TASK INSTRUCTIONS:
Please transcribe, word for word, the line containing "SnSb2O6 & R3" and every line after it through the end of the records below, and nothing else.
SUPPLIED RECORDS below:
Computed values

crystal & space group & system & theory & remark & result & measured \\
\hline
WAl & Cmme & - & optB86b-vdW & - & calculated bandgap energy 0.00 eV & - \\
WMo3 & P4/mmm & +1.5% biaxial strain in the (001) plane, other dimensions held & MACE-MPA-0 (machine-learned potential) & - & energy difference ΔE with respect to the unstrained lattice 15.80 meV/atom; average in-plane normal stress (+ tensile, − compressive) 10.25 GPa & - \\
HgZnSTe & R3m & - & HSEsol & - & calculated bandgap energy 0.56 eV & - \\
SnSiO4 & P-42_1m & - & DFT-r2SCAN & - & cell volume per atom 9.8 A^3/atom & - \\
FePtPd & P3m1 & - & DFT-PBE & not the ground state & net spin moment 1.22 μ_B/atom & - \\
Fe4Co3Pd & Cmmm & - & WC & - & net spin moment 2.12 μ_B/atom & - \\
BaSrTi2O6 & Pmm2 & +1.5% uniaxial strain along [100] & CHGNet 0.3.0 (machine-learned potential) & - & energy difference ΔE with respect to the unstrained lattice 1.614 meV/atom; uniaxial stress (tension positive) 2.618 GPa & - \\
Nb7Co6 & R-3m & +0.75% biaxial strain in the (0001) plane & DFT-PBE & - & cell volume per atom 14.4 A^3/atom & - \\
Ca2SeTe & R-3m & -1% biaxial strain in the (10-10) plane & DFT-PBE & - & cell volume per atom 29.1 A^3/atom & - \\
CuC5N3H4S & P2_1 & at 2 GPa & r2SCAN+D3(BJ) & - & maximum first-shell bond length around sulfur 1.630 Å; ΔV/V -7.670 % & - \\
ZrGe3O8 & C222 & -1% biaxial strain in the (100) plane & PET-OMat-S (machine-learned potential) & - & cell volume per atom 11.7 A^3/atom & - \\
NaLiCrO4 & Cmcm & +6.75% shear strain between [001] and [100] & DFT-HSE06 & - & calculated Eg^dir 4.029 eV & - \\
FePtNi6 & Pmm2 & - & EAM (force field) & - & B0 179 GPa & - \\
ZrMoO5 & Pm & +1% biaxial strain in the (010) plane & revPBE & - & hole effective mass mh* harmonically averaged over directions 1.943 m_e; energy difference ΔE with respect to the unstrained lattice 2.257 meV/atom; average in-plane normal stress (+ tensile, − compressive) 2.433 GPa & - \\
Ca2SnTiO6 & P4/mmm & - & MACE-MPA-0 (machine-learned potential) & - & cell volume per atom 12.6 A^3/atom & - \\
NbSSe & P-6m2 & +1.5% uniaxial strain along [0001] & PBE+D3(BJ) & - & cell parameter a 3.358 Å; cell parameter along the c axis 24.05 Å; D_calc 5.769 g cm⁻³; ⟨dNN⟩ 2.520 Å; d_min(Nb–first shell) 2.463 Å; maximum first-shell bond length around niobium 2.598 Å & - \\
K2Zn6O7 & P4_2/mnm & -0.75% biaxial strain in the (100) plane & DFT-PBEsol & doubtful: the cell's symmetry or starting geometry may have kept it from a lower structure & average electron effective mass 0.23 m_e & - \\
Ti2WAl5 & Pmm2 & -1% biaxial strain in the (001) plane & DFT-PBEsol & - & cell volume per atom 15.2 A^3/atom & - \\
Na3YBr6 & Fm-3m & - & DFT-PBE & doubtful: it includes the strain energy of another functional's geometry & formation enthalpy -1.66 eV atom⁻¹ & - \\
Sb2SSeTe & R3m & - & r2SCAN+D4 & - & calculated bandgap energy 0.85 eV & - \\
TiSiC2 & P6_3mc & - & DFT-PBEsol & - & cell parameter a 3.226 Å; cell parameter along the c axis 10.29 Å; D_calc 3.580 g cm⁻³; ⟨dNN⟩ 1.916 Å & - \\
Cu2CdSnO4 & P-3m1 & +1.5% biaxial strain in the (0001) plane & DFT (LDA) & - & net spin moment 0.06 μ_B/atom & - \\
GeSi2O6 & C222 & +3% uniaxial strain along [001] & DFT-PBE & - & calculated Eg^dir 4.752 eV & - \\
fcc Ni & - & -1.5% biaxial strain in the (001) plane & WC & - & net spin moment 0.65 μ_B/atom & unstrained Ni (fcc, Fm-3m): saturation moment per atom 0.61 μB (0 K) \\
Cu2NI & I-4m2 & - & DFT-PBE & - & electronic density of states near the Fermi level (within about 0.2 eV) 0.673 states/eV per atom; mean Fermi speed 3.463 10⁵ m/s & - \\
SnSb2O6 & R3 & +1.5% uniaxial strain along [11-20], other dimensions held & PBE+D3(BJ) & - & ⟨dNN⟩ 2.047 Å; d_min(Sn–first shell) 2.062 Å; maximum first-shell bond length around tin 2.213 Å & - \\
Mo2SSe3 & P3m1 & - & GFN1-xTB (tight binding) & doubtful: it relaxed to a cell whose proportions differ from the given one's by over 8% & cell volume per atom 19.6 A^3/atom & - \\
Hf2ZrSiO8 & Amm2 & - & mBJ & - & calculated Eg^dir 4.773 eV & - \\
HfW3Mo2N6 & P-3m1 & - & DFT-PBEsol & - & cell volume per atom 10.1 A^3/atom & - \\
Mn6RuPtN2 & P4/mmm & +2% biaxial strain in the (110) plane & DFT-PBE & doubtful & electronic density of states near the Fermi level (within about 0.2 eV) 0.702 states/eV per atom; near-EF spin polarization 18.01 %; maximum local spin moment 3.310 μ_B; energy difference ΔE with respect to the unstrained lattice 8.671 meV/atom; average in-plane normal stress (+ tensile, − compressive) 6.184 GPa & - \\
Cs4HfSnCl12 & R-3m & - & DFT-PBEsol & - & calculated Eg^dir 2.959 eV & - \\
PtNiCu2 & R-3m & - & DFT-PBEsol & - & D_calc 12.86 g cm⁻³; ⟨dNN⟩ 2.504 Å; cell parameter a 2.621 Å; cell parameter along the c axis 24.79 Å; mean distance d_avg of the 12 nearest atoms from the Pt site 2.640 Å & - \\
End of SUPPLIED RECORDS.
ANSWER TO THIS EXERCISE:
SnSb2O6 & R3 & +1.5% uniaxial strain along [11-20], other dimensions held & PBE+D3(BJ) & - & ⟨dNN⟩ 2.047 Å; d_min(Sn–first shell) 2.062 Å; maximum first-shell bond length around tin 2.213 Å & - \\
Mo2SSe3 & P3m1 & - & GFN1-xTB (tight binding) & doubtful: it relaxed to a cell whose proportions differ from the given one's by over 8% & cell volume per atom 19.6 A^3/atom & - \\
Hf2ZrSiO8 & Amm2 & - & mBJ & - & calculated Eg^dir 4.773 eV & - \\
HfW3Mo2N6 & P-3m1 & - & DFT-PBEsol & - & cell volume per atom 10.1 A^3/atom & - \\
Mn6RuPtN2 & P4/mmm & +2% biaxial strain in the (110) plane & DFT-PBE & doubtful & electronic density of states near the Fermi level (within about 0.2 eV) 0.702 states/eV per atom; near-EF spin polarization 18.01 %; maximum local spin moment 3.310 μ_B; energy difference ΔE with respect to the unstrained lattice 8.671 meV/atom; average in-plane normal stress (+ tensile, − compressive) 6.184 GPa & - \\
Cs4HfSnCl12 & R-3m & - & DFT-PBEsol & - & calculated Eg^dir 2.959 eV & - \\
PtNiCu2 & R-3m & - & DFT-PBEsol & - & D_calc 12.86 g cm⁻³; ⟨dNN⟩ 2.504 Å; cell parameter a 2.621 Å; cell parameter along the c axis 24.79 Å; mean distance d_avg of the 12 nearest atoms from the Pt site 2.640 Å & - \\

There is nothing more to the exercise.